== ABOUT THIS TASK ==
Would you print the records below without changing anything?

[Start of Attachment]

Simulation summary

1. W4MoN5 (space group P-6m2), neutral N vacancy (site 3 of 3), 40-atom cell, from the pure elements: PET-OMAD-S (machine-learned potential) formation energy E_f 0.82 eV
2. beta-silicon nitride, neutral N self-interstitial (N(i)), 28-site supercell, μ_N at the N-rich limit: DFT-PBEsol (remark: doubtful) formation energy E_f 4.96 eV
3. ZrTa2C3 (space group P-3m1), neutral Ta vacancy, 24-atom cell, from the pure elements: DFT-PBEsol formation energy E_f 6.11 eV
4. tetragonal O8 Si2 Ta1 Y1 (space group #119), neutral Si vacancy defect (Vac(Si)) (site 1 of 2), pure-element reservoirs, 36-atom supercell: DFT-r2SCAN formation energy E_f 11.70 eV
5. monoclinic C5 Nb1 Ta2 Ti2 (space group #12), neutral Ti vacancy defect (Vac(Ti)), pure-element reservoirs, 30-atom supercell: PET-OMAD-S (machine-learned potential) formation energy E_f 6.25 eV
6. trigonal Al1 In2 P3 (space group #164), neutral P vacancy defect (Vac(P)) (next to 6 In), pure-element reservoirs, 24-atom supercell: revTPSS (remark: doubtful: it includes the strain energy of another functional's geometry) formation energy E_f 0.19 eV
7. parascandolaite (potassium magnesium trifluoride), neutral K vacancy defect (Vac(K)), pure-element reservoirs, 40-atom supercell: AM05 (remark: doubtful: it includes the strain energy of another functional's geometry) formation energy E_f 6.67 eV
8. trigonal ordered Si0.0625Ge0.9375 (space group #156), neutral Ge vacancy defect (Vac(Ge)) (site 9 of 15), 48-site supercell, μ_Ge at the Ge-rich limit: PET-OMat-S (machine-learned potential) formation energy E_f 2.35 eV
9. rhombohedral S3 Sb1 Tl3 (space group #160), neutral S self-interstitial (S(i)), pure-element reservoirs, 28-atom supercell: AM05 (remark: doubtful: it includes the strain energy of another functional's geometry) formation energy E_f 0.49 eV
10. monoclinic Al1 B2 N2 P1 (space group #8), neutral Al vacancy defect (Vac(Al)), pure-element reservoirs, 36-atom supercell: r²SCAN+D3(BJ) formation energy E_f 6.10 eV
11. trigonal ordered Sn0.5Si0.5C (space group #156), neutral Sn on the Si site (Sn(Si)) (site 1 of 2), pure-element reservoirs, 32-atom supercell: DFT-PBEsol formation energy E_f 1.62 eV
12. tetragonal SnO2 (stannic oxide) (space group #122), neutral Sn vacancy defect (Vac(Sn)), 24-site supercell, μ_O at the O-rich limit: DFT-PBE formation energy E_f 6.50 eV
13. trigonal ordered In0.5Al0.5Sb (space group #156), neutral Al on the In site (Al(In)) (site 1 of 3), pure-element reservoirs, 36-atom supercell: MACE-MPA-0 (machine-learned potential) formation energy E_f -0.18 eV
14. monoclinic Cd6 S3 Se2 Te1 (space group #8), neutral Cd vacancy defect (Vac(Cd)) (site 6 of 6), pure-element reservoirs, 36-atom supercell: r²SCAN+D3(BJ)-ATM (remark: doubtful: it includes the strain energy of another functional's geometry) formation energy E_f 3.99 eV
15. ordered In0.5Ga0.5Se, neutral In on the Ga site (In(Ga)) in a sheet, pure-element reservoirs, 48-atom supercell: DFT-PBEsol formation energy E_f 0.12 eV
16. GdRuPdSi2 (space group I-4m2), neutral Si vacancy, 25-atom cell, from the pure elements: PET-OMat-S (machine-learned potential) formation energy E_f 3.01 eV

[End of Attachment]

== REPLY ==
Simulation summary

1. W4MoN5 (space group P-6m2), neutral N vacancy (site 3 of 3), 40-atom cell, from the pure elements: PET-OMAD-S (machine-learned potential) formation energy E_f 0.82 eV
2. beta-silicon nitride, neutral N self-interstitial (N(i)), 28-site supercell, μ_N at the N-rich limit: DFT-PBEsol (remark: doubtful) formation energy E_f 4.96 eV
3. ZrTa2C3 (space group P-3m1), neutral Ta vacancy, 24-atom cell, from the pure elements: DFT-PBEsol formation energy E_f 6.11 eV
4. tetragonal O8 Si2 Ta1 Y1 (space group #119), neutral Si vacancy defect (Vac(Si)) (site 1 of 2), pure-element reservoirs, 36-atom supercell: DFT-r2SCAN formation energy E_f 11.70 eV
5. monoclinic C5 Nb1 Ta2 Ti2 (space group #12), neutral Ti vacancy defect (Vac(Ti)), pure-element reservoirs, 30-atom supercell: PET-OMAD-S (machine-learned potential) formation energy E_f 6.25 eV
6. trigonal Al1 In2 P3 (space group #164), neutral P vacancy defect (Vac(P)) (next to 6 In), pure-element reservoirs, 24-atom supercell: revTPSS (remark: doubtful: it includes the strain energy of another functional's geometry) formation energy E_f 0.19 eV
7. parascandolaite (potassium magnesium trifluoride), neutral K vacancy defect (Vac(K)), pure-element reservoirs, 40-atom supercell: AM05 (remark: doubtful: it includes the strain energy of another functional's geometry) formation energy E_f 6.67 eV
8. trigonal ordered Si0.0625Ge0.9375 (space group #156), neutral Ge vacancy defect (Vac(Ge)) (site 9 of 15), 48-site supercell, μ_Ge at the Ge-rich limit: PET-OMat-S (machine-learned potential) formation energy E_f 2.35 eV
9. rhombohedral S3 Sb1 Tl3 (space group #160), neutral S self-interstitial (S(i)), pure-element reservoirs, 28-atom supercell: AM05 (remark: doubtful: it includes the strain energy of another functional's geometry) formation energy E_f 0.49 eV
10. monoclinic Al1 B2 N2 P1 (space group #8), neutral Al vacancy defect (Vac(Al)), pure-element reservoirs, 36-atom supercell: r²SCAN+D3(BJ) formation energy E_f 6.10 eV
11. trigonal ordered Sn0.5Si0.5C (space group #156), neutral Sn on the Si site (Sn(Si)) (site 1 of 2), pure-element reservoirs, 32-atom supercell: DFT-PBEsol formation energy E_f 1.62 eV
12. tetragonal SnO2 (stannic oxide) (space group #122), neutral Sn vacancy defect (Vac(Sn)), 24-site supercell, μ_O at the O-rich limit: DFT-PBE formation energy E_f 6.50 eV
13. trigonal ordered In0.5Al0.5Sb (space group #156), neutral Al on the In site (Al(In)) (site 1 of 3), pure-element reservoirs, 36-atom supercell: MACE-MPA-0 (machine-learned potential) formation energy E_f -0.18 eV
14. monoclinic Cd6 S3 Se2 Te1 (space group #8), neutral Cd vacancy defect (Vac(Cd)) (site 6 of 6), pure-element reservoirs, 36-atom supercell: r²SCAN+D3(BJ)-ATM (remark: doubtful: it includes the strain energy of another functional's geometry) formation energy E_f 3.99 eV
15. ordered In0.5Ga0.5Se, neutral In on the Ga site (In(Ga)) in a sheet, pure-element reservoirs, 48-atom supercell: DFT-PBEsol formation energy E_f 0.12 eV
16. GdRuPdSi2 (space group I-4m2), neutral Si vacancy, 25-atom cell, from the pure elements: PET-OMat-S (machine-learned potential) formation energy E_f 3.01 eV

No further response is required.